REQUIREMENT
Go through the data line by line from the top, retyping each exactly, and end with the line that contains "- a 6-atom Ag".

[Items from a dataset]
Relaxed structures from a DFT study of these cases:
- a 2-atom Ag cluster on bare TiN(111), ending in Ti
- a single Ag adatom on bare TiN(111), ending in Ti
- a 3-atom Ag cluster on bare TiN(111), ending in Ti
- a 4-atom Ag cluster on bare TiN(111), ending in Ti
- a 5-atom Ag cluster on bare TiN(111), ending in Ti
- a 6-atom Ag cluster on bare TiN(111), ending in Ti

They can include metastable forms and reference structures, such as a clean host or a free molecule. Learned potentials proposed many of the starting structures, and made any amorphous part.

A slab (Ag3N36O12Ti48, net moment 3.9 μB), relaxed in PBEsol with the first 48 atoms held:
99
Lattice="10.3475 0 0 -5.1737 8.9612 0 0 0 26.7" pbc="T T F"
O 1.725 0 2
O 6.898 0 2
O -0.862 1.494 2
O 4.311 1.494 2
O 1.725 2.987 2
O 6.898 2.987 2
O -0.862 4.481 2
O 4.311 4.481 2
O -3.449 5.974 2
O 1.725 5.974 2
O -0.862 7.468 2
O 4.311 7.468 2
Ti 3.449 0 2.95
Ti 8.623 0 2.95
Ti 0.862 1.494 2.95
Ti 6.036 1.494 2.95
Ti -1.725 2.987 2.95
Ti 3.449 2.987 2.95
Ti 0.862 4.481 2.95
Ti 6.036 4.481 2.95
Ti -1.725 5.974 2.95
Ti 3.449 5.974 2.95
Ti -4.312 7.468 2.95
Ti 0.862 7.468 2.95
N 0 0 4.17
N 5.174 0 4.17
N 2.587 1.494 4.17
N 7.761 1.494 4.17
N 0 2.987 4.17
N 5.174 2.987 4.17
N -2.587 4.481 4.17
N 2.587 4.481 4.17
N 0 5.974 4.17
N 5.174 5.974 4.17
N -2.587 7.468 4.17
N 2.587 7.468 4.17
Ti 1.725 0 5.389
Ti 6.898 0 5.389
Ti -0.862 1.494 5.389
Ti 4.311 1.494 5.389
Ti 1.725 2.987 5.389
Ti 6.898 2.987 5.389
Ti -0.862 4.481 5.389
Ti 4.311 4.481 5.389
Ti -3.449 5.974 5.389
Ti 1.725 5.974 5.389
Ti -0.862 7.468 5.389
Ti 4.311 7.468 5.389
N 3.448 0.003 6.612
N 8.623 0.001 6.609
N 0.863 1.497 6.61
N 6.035 1.496 6.61
N -1.722 2.989 6.61
N 3.449 2.992 6.612
N 0.865 4.485 6.613
N 6.039 4.481 6.612
N -1.72 5.977 6.612
N 3.451 5.976 6.613
N -4.309 7.468 6.61
N 0.862 7.471 6.613
Ti 5.167 0.003 7.84
Ti 10.345 0.002 7.838
Ti 2.589 1.498 7.84
Ti 7.764 1.492 7.838
Ti 0.003 2.992 7.838
Ti 5.17 2.989 7.837
Ti -2.584 4.484 7.84
Ti 2.589 4.484 7.845
Ti 0.001 5.978 7.844
Ti 5.18 5.97 7.839
Ti -2.584 7.465 7.838
Ti 2.587 7.468 7.84
N 1.729 0.007 9.054
N 6.891 0 9.052
N -0.858 1.501 9.06
N 4.297 1.496 9.06
N 1.731 2.998 9.059
N 6.902 2.994 9.054
N -0.856 4.491 9.059
N 4.314 4.486 9.067
N -3.44 5.963 9.06
N 1.727 5.979 9.065
N -0.859 7.473 9.067
N 4.315 7.462 9.052
Ti 8.626 0.006 10.149
Ti 0.866 1.495 10.145
Ti 6.043 1.498 10.13
Ti -1.726 2.991 10.146
Ti 3.452 2.993 10.145
Ti 0.867 4.489 10.144
Ti -1.721 5.98 10.145
Ti -4.311 7.476 10.129
Ti 3.442 0.007 10.155
Ti 6.045 4.478 10.154
Ti 3.455 5.985 10.152
Ti 0.869 7.478 10.153
Ag 10.315 0.032 12.294
Ag 7.804 1.479 12.294
Ag 9.256 1.097 14.494

A slab (Ag3N36O12Ti48, net moment 4.5 μB), relaxed in PBEsol with the first 48 atoms held:
99
Lattice="10.3475 0 0 -5.1737 8.9612 0 0 0 26.7" pbc="T T F"
O 1.725 0 2
O 6.898 0 2
O -0.862 1.494 2
O 4.311 1.494 2
O 1.725 2.987 2
O 6.898 2.987 2
O -0.862 4.481 2
O 4.311 4.481 2
O -3.449 5.974 2
O 1.725 5.974 2
O -0.862 7.468 2
O 4.311 7.468 2
Ti 3.449 0 2.95
Ti 8.623 0 2.95
Ti 0.862 1.494 2.95
Ti 6.036 1.494 2.95
Ti -1.725 2.987 2.95
Ti 3.449 2.987 2.95
Ti 0.862 4.481 2.95
Ti 6.036 4.481 2.95
Ti -1.725 5.974 2.95
Ti 3.449 5.974 2.95
Ti -4.312 7.468 2.95
Ti 0.862 7.468 2.95
N 0 0 4.17
N 5.174 0 4.17
N 2.587 1.494 4.17
N 7.761 1.494 4.17
N 0 2.987 4.17
N 5.174 2.987 4.17
N -2.587 4.481 4.17
N 2.587 4.481 4.17
N 0 5.974 4.17
N 5.174 5.974 4.17
N -2.587 7.468 4.17
N 2.587 7.468 4.17
Ti 1.725 0 5.389
Ti 6.898 0 5.389
Ti -0.862 1.494 5.389
Ti 4.311 1.494 5.389
Ti 1.725 2.987 5.389
Ti 6.898 2.987 5.389
Ti -0.862 4.481 5.389
Ti 4.311 4.481 5.389
Ti -3.449 5.974 5.389
Ti 1.725 5.974 5.389
Ti -0.862 7.468 5.389
Ti 4.311 7.468 5.389
N 3.452 0.005 6.612
N 0.865 1.494 6.613
N 6.038 1.494 6.613
N -1.722 2.982 6.612
N 3.448 2.989 6.613
N 0.861 4.479 6.613
N 6.036 4.48 6.61
N -1.724 5.974 6.609
N 3.443 5.974 6.612
N -4.312 7.468 6.609
N 0.861 7.47 6.613
N 3.448 8.959 6.613
Ti 0 0 7.84
Ti 5.176 0.005 7.841
Ti 2.59 1.498 7.842
Ti 7.763 1.489 7.842
Ti 0.002 2.982 7.841
Ti 5.173 2.987 7.84
Ti -2.585 4.477 7.835
Ti 2.581 4.481 7.842
Ti 0 5.974 7.84
Ti 5.17 5.974 7.835
Ti -2.585 7.471 7.834
Ti 2.581 7.467 7.841
N 1.729 0.011 9.055
N 6.898 0 9.074
N -0.854 1.479 9.064
N 4.32 1.508 9.064
N 1.724 2.987 9.075
N 6.903 2.977 9.055
N -0.856 4.471 9.056
N 4.3 4.48 9.055
N -3.449 5.974 9.066
N 1.708 5.974 9.064
N -0.856 7.477 9.055
N 4.3 7.469 9.055
Ti 3.455 0.01 10.132
Ti -1.719 2.977 10.132
Ti 6.03 4.47 10.135
Ti -1.712 5.974 10.135
Ti 3.438 5.974 10.132
Ti -4.318 7.479 10.135
Ti 0.867 1.486 10.161
Ti 6.04 1.502 10.161
Ti 3.454 2.995 10.161
Ti 0.853 4.481 10.161
Ti 0.854 7.468 10.161
Ti 3.454 8.954 10.161
Ag 7.737 4.519 12.276
Ag 5.217 5.974 12.276
Ag -2.61 7.43 12.276

A slab (Ag3N36O12Ti48, net moment 4.6 μB), relaxed in PBEsol with the first 48 atoms held:
99
Lattice="10.3475 0 0 -5.1737 8.9612 0 0 0 26.7" pbc="T T F"
O 1.725 0 2
O 6.898 0 2
O -0.862 1.494 2
O 4.311 1.494 2
O 1.725 2.987 2
O 6.898 2.987 2
O -0.862 4.481 2
O 4.311 4.481 2
O -3.449 5.974 2
O 1.725 5.974 2
O -0.862 7.468 2
O 4.311 7.468 2
Ti 3.449 0 2.95
Ti 8.623 0 2.95
Ti 0.862 1.494 2.95
Ti 6.036 1.494 2.95
Ti -1.725 2.987 2.95
Ti 3.449 2.987 2.95
Ti 0.862 4.481 2.95
Ti 6.036 4.481 2.95
Ti -1.725 5.974 2.95
Ti 3.449 5.974 2.95
Ti -4.312 7.468 2.95
Ti 0.862 7.468 2.95
N 0 0 4.17
N 5.174 0 4.17
N 2.587 1.494 4.17
N 7.761 1.494 4.17
N 0 2.987 4.17
N 5.174 2.987 4.17
N -2.587 4.481 4.17
N 2.587 4.481 4.17
N 0 5.974 4.17
N 5.174 5.974 4.17
N -2.587 7.468 4.17
N 2.587 7.468 4.17
Ti 1.725 0 5.389
Ti 6.898 0 5.389
Ti -0.862 1.494 5.389
Ti 4.311 1.494 5.389
Ti 1.725 2.987 5.389
Ti 6.898 2.987 5.389
Ti -0.862 4.481 5.389
Ti 4.311 4.481 5.389
Ti -3.449 5.974 5.389
Ti 1.725 5.974 5.389
Ti -0.862 7.468 5.389
Ti 4.311 7.468 5.389
N 3.451 0.004 6.613
N 0.865 1.49 6.613
N 6.036 1.493 6.612
N -1.723 2.984 6.612
N 3.445 2.987 6.613
N 0.863 4.481 6.612
N 6.032 4.481 6.612
N -1.723 5.977 6.612
N 3.445 5.974 6.613
N -4.312 7.468 6.612
N 0.865 7.472 6.613
N 3.451 8.958 6.613
Ti -0.001 0.001 7.845
Ti 7.764 1.486 7.836
Ti 0.004 2.979 7.835
Ti 5.165 2.987 7.836
Ti -2.587 4.48 7.833
Ti 2.589 4.48 7.845
Ti 0.005 5.981 7.835
Ti 5.165 5.974 7.835
Ti -2.583 7.475 7.835
Ti -0.001 8.96 7.845
Ti 2.587 1.493 7.85
Ti 2.587 7.468 7.85
N 6.896 2.983 9.04
N -0.858 4.481 9.039
N -3.452 5.978 9.039
N 1.727 0.009 9.07
N -0.858 1.487 9.062
N 4.302 1.491 9.07
N 1.731 2.98 9.07
N 4.303 4.481 9.062
N 1.731 5.981 9.07
N -0.858 7.475 9.062
N 4.302 7.47 9.07
N 1.727 8.952 9.07
Ti 6.038 1.497 10.135
Ti -1.717 2.976 10.135
Ti 0.859 4.481 10.134
Ti 6.022 4.481 10.135
Ti -1.718 5.986 10.135
Ti -4.309 7.465 10.134
Ti 8.625 0.005 10.162
Ti 0.858 1.494 10.162
Ti 3.452 2.991 10.162
Ti 3.452 5.971 10.162
Ti 0.858 7.468 10.162
Ti -1.723 8.958 10.162
Ag 6.921 3.026 12.276
Ag -0.904 4.483 12.276
Ag -3.427 5.939 12.276

A slab (Ag3N36O12Ti48, net moment 4.5 μB), relaxed in PBEsol with the first 48 atoms held:
99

RESPONSE TO THIS TASK
Relaxed structures from a DFT study of these cases:
- a 2-atom Ag cluster on bare TiN(111), ending in Ti
- a single Ag adatom on bare TiN(111), ending in Ti
- a 3-atom Ag cluster on bare TiN(111), ending in Ti
- a 4-atom Ag cluster on bare TiN(111), ending in Ti
- a 5-atom Ag cluster on bare TiN(111), ending in Ti
- a 6-atom Ag cluster on bare TiN(111), ending in Ti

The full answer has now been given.